■ **Required action**
Return every line from the records below that has the word "edges".

··· Records shown ···

Estimates, from a fitted model

# ML-estimated electrical resistivity [μΩ cm]; ML-estimated formation enthalpy [eV/atom]; ML-estimated characteristic Debye temperature [K]; ML-estimated Young's modulus [GPa]
Sc₅As₃ 182, -1.27, 380, 142
Li₈BRh₄ [Fd3̄m] 21.0, -0.21, 333, 69
EuCoBi3 163, -0.39, 143, 55
ZrGeO 63, -2.05, 471, 222
K₀.₉₅Cu₀.₀₄Ni₁.₈₂Se₂ 306, -0.62, 203, 44.4
Mo0.97Ta0.03 6.0, -0.03, 450, 329
PrIr3C 70, -0.40, 276, 206
CeTi5Co 126, -0.13, 271, 79
Cr7Fe3B8 75, -0.39, 788, 421
InCu₂C 26.8, 0.32, 292, 126
RhFeMnGe 306, -0.35, 331, 178
Gd₀.₉₇Ce₀.₀₃ 154, -0.07, 175, 54
BaCaZn2Sn2 97, -0.55, 246, 69
Fe0.3Pt0.7Si2 40.1, -0.39, 362, 152
NiFe₂Ge₂ 120, -0.17, 369, 173
Zr8Ni11 [Imm2] 108, -0.47, 277, 108
Co₉SmGe₄ 152, -0.31, 387, 191
LiCdGePd 17.3, -0.45, 253, 86
PtSn₃La 40.8, -0.78, 214, 90
NiNb₃O₆ 196, -2.44, 485, 213
Rh₂Zn₄N 68, -0.35, 321, 160
AsIn₂ 59, -0.13, 179, 53
NbGeF 101, -1.53, 378, 160
CoNbSi [Pnma] 136, -0.70, 561, 331
Nb₂PSe₂ 145, -1.02, 266, 95
As₂Pt₃ 46.6, -0.34, 216, 116
Ce₀.₀₅Sm₀.₉₅Bi [Fm3̄m] 49.4, -1.11, 185, 78
TmB₂Rh₂C 55, -0.61, 341, 165
Mn3Sn2O2 245, -1.03, 270, 82
AgEuGe 141, -0.58, 217, 79
PtMnP [Pnma] 196, -0.59, 261, 140
SmCrGe 286, -0.59, 275, 108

Neural-network predictions for materials that may not exist (not simulated directly)

With ML-r²SCAN, we obtain for Y3In2Ga4 [P3m1] a product of resistivity and mean free path of 22.5 ×10⁻¹⁶ Ω m².
Calculations on IrZnAl4 [C2/m, monoclinic] with ML-r²SCAN yield an interband ε_2 averaged over 800–2500 nm of 23.8.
{"formula": "Cd2Si2AsP3", "sg": "C2", "case": "C in an interstitial position (C_i), in the growth environment that most promotes this defect", "xc": "ML-r2SCAN with HSE06 band edges", "remark": "further charges may be stable", "formation energy with Fermi level in mid gap [eV]": 3.9}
# Neural-network predictions for possibly hypothetical materials

[ML-HSE06] KGa2AsSe2(116) slab in I-4m2, from the bulk band edges: ionization energy = 5.13 eV
[ML-r2SCAN] SrCa2In6Ag12 in R3m: plasma frequency = 4.44 eV
[ML-r²SCAN with HSE06 band edges] Ti5Ge3 on 6H-SiC(0001) (remark: this method failed a lab check): electron barrier = 0.71 eV
[ML-r2SCAN] ScGa on BeTe(001): interface energy = -0.25 J/m²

| compound | space group | method | result |
|---|---|---|---|
| SrSbO2Cl | Cmcm | ML-r²SCAN shifted to the HSE06 gap + SOC | direct contribution to the absorption coefficient at 589 nm 0.0 per μm |
| Zr4NiC2Sb | P321 | ML-r2SCAN | elastic tensor component C13 97 GPa |
| tetragonal CdCu2GeSe4 | I-42m | ML-DD-r²SCANH with spin-orbit coupling | energy by which the lowest direct gap exceeds the band gap with the DD-r2SCANH functional 0.000 eV |
| orthorhombic Rh2NiMg2 | Cmce | ML-r2SCAN | 550 nm reflectance 59.4 % |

Surrogate-model predictions

ML-PBEsol+U run on BaV3O8 (P21/m) finished: static ε_r = 18
ML-r2SCAN+rVV10 and HSE06 run on LaGdI3N (P-1) finished: static ε_r = 11
ML-r2SCAN run on SrAg2SiSeS3 (P1) finished: static ε_r = 13
ML-r2SCAN run on Be5CO5 (Imm2) finished: static ε_r = 7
Estimates, from a fitted model

For each compound: ML-estimated thermal conductivity κ [W/(m K)]; ML-estimated energy of formation [eV/at.]; ML-estimated characteristic Debye temperature [K]; ML-estimated bulk modulus K [gigapascals]; ML-estimated highest optical phonon frequency [cm⁻¹]
Ti5.011V0.05Ge2.477Al0.462 is 5.2 -0.66 457 130 410
Er2S0.95Se0.05O2 is 6.1 -3.6 379 128 490
Ba3InSb3 is 0.77 -1.0 173 30.1 160
Ba0.15Sr0.85SnO3 is 3.3 -2.6 517 166 760
Au2Zn is 120 -0.18 178 139 160
Ag2Hg7N8Pt6 is 4.4 0.29 172 116 630
Ba0.45Sr2.55Bi1.06N0.97O0.05 is 1.2 -1.0 227 45.1 330
Bi5Pr3O12 is 1.2 -2.2 278 70 630
Co2Ti2K3F15 is 1.4 -3.1 352 45.6 640
Al2SmH9 is 3.6 -0.21 501 36.9 1900
LiY0.77Lu0.23F4 is 4.4 -4.1 407 83 490
copper(I) fluoride (F-43m, No. 216) is 2.1 -1.2 225 63 270
Fe4Ge3O12 is 6.8 -1.8 561 149 850
Zr4Bi2Sn is 4.5 -0.65 227 97 250
Ti5Co8 (C2/m) is 9 -0.37 400 184 330
ErNd3Ca4O10 is 1.4 -3.5 434 119 630
LaTi2RbO6 is 2.1 -3.3 478 122 840
Zn0.99Be0.01O is 28 -1.8 429 142 580
OsCrP is 11 -0.41 456 227 460
AgLuW2O8 is 1.9 -2.4 289 124 920
Y6TeO12 is 3.4 -3.5 515 162 720
Ga4CoZnS8 is 2.7 -0.9 321 58 400
InP0.2Sb0.8 is 4.2 -0.18 214 52 300
Ba4SrS5 is 2.8 -2.4 250 48.0 220
Gd0.9Er0.1Sb (Fm-3m, No. 225) is 2.3 -1.2 227 62 160
InScI3Br3 is 0.70 -1.2 128 14.0 260
LiCoS2 is 5.6 -0.9 387 66 420
Fe3Zr3Sb4 is 4.3 -0.55 325 109 260
Ti2CoBi is 10 -0.32 280 113 270
Ag9TlS5 (R-3c, No. 167) is 0.23 -0.14 150 54 290
BiAgTe is 0.43 -0.11 129 33.2 140
Ga2SrGeS6 is 1.0 -1.1 285 43.6 440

···

■ **Answer section**
{"formula": "Cd2Si2AsP3", "sg": "C2", "case": "C in an interstitial position (C_i), in the growth environment that most promotes this defect", "xc": "ML-r2SCAN with HSE06 band edges", "remark": "further charges may be stable", "formation energy with Fermi level in mid gap [eV]": 3.9}
[ML-HSE06] KGa2AsSe2(116) slab in I-4m2, from the bulk band edges: ionization energy = 5.13 eV
[ML-r²SCAN with HSE06 band edges] Ti5Ge3 on 6H-SiC(0001) (remark: this method failed a lab check): electron barrier = 0.71 eV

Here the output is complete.